_What you are asked to do_.
Below are records; copy every line in them that holds the word "along".

_Source material_.
- Opening Delimiter -

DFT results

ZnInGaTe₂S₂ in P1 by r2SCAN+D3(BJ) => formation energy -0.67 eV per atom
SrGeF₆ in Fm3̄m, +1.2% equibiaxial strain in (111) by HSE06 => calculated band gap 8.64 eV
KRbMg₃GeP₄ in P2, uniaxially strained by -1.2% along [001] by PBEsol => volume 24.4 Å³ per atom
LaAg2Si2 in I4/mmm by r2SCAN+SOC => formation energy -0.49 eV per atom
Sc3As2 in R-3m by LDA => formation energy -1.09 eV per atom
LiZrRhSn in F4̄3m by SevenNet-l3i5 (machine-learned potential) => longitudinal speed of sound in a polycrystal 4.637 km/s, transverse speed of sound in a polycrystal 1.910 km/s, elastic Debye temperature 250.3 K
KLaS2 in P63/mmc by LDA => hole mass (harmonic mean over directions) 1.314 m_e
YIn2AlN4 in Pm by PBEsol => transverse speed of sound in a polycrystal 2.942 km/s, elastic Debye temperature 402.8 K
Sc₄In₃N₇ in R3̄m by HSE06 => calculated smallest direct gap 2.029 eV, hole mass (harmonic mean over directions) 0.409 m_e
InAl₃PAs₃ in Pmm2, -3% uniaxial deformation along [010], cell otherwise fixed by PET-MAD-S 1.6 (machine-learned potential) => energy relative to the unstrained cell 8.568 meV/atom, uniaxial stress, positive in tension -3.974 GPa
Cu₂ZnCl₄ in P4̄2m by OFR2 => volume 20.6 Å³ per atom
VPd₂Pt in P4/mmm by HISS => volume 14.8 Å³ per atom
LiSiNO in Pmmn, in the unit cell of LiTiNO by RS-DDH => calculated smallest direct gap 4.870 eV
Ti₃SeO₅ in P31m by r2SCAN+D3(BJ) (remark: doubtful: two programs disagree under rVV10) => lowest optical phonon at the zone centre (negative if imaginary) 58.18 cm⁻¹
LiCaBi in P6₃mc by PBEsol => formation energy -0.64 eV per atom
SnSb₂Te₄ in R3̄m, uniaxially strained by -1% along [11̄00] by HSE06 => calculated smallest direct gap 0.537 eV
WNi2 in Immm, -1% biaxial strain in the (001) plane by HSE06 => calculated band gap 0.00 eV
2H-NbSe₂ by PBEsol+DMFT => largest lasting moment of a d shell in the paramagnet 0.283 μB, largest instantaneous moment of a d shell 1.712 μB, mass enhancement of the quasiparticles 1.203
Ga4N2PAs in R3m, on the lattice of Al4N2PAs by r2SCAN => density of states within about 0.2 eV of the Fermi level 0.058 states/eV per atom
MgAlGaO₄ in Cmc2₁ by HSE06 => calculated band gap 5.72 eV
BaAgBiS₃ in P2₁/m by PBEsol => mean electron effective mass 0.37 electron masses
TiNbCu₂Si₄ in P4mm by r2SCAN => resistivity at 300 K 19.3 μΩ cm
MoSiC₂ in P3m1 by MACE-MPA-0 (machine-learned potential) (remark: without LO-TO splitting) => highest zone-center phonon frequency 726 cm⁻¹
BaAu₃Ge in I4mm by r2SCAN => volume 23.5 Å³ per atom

- Closing Delimiter -
- Opening Delimiter -

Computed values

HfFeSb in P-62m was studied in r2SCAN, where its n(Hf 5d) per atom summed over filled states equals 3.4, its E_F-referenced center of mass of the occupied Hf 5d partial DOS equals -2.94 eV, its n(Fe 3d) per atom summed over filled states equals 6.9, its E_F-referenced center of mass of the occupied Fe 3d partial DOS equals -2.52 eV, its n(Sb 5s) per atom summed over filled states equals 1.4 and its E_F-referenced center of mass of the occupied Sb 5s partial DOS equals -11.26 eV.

- Closing Delimiter -

_Written response_.
KRbMg₃GeP₄ in P2, uniaxially strained by -1.2% along [001] by PBEsol => volume 24.4 Å³ per atom
InAl₃PAs₃ in Pmm2, -3% uniaxial deformation along [010], cell otherwise fixed by PET-MAD-S 1.6 (machine-learned potential) => energy relative to the unstrained cell 8.568 meV/atom, uniaxial stress, positive in tension -3.974 GPa
SnSb₂Te₄ in R3̄m, uniaxially strained by -1% along [11̄00] by HSE06 => calculated smallest direct gap 0.537 eV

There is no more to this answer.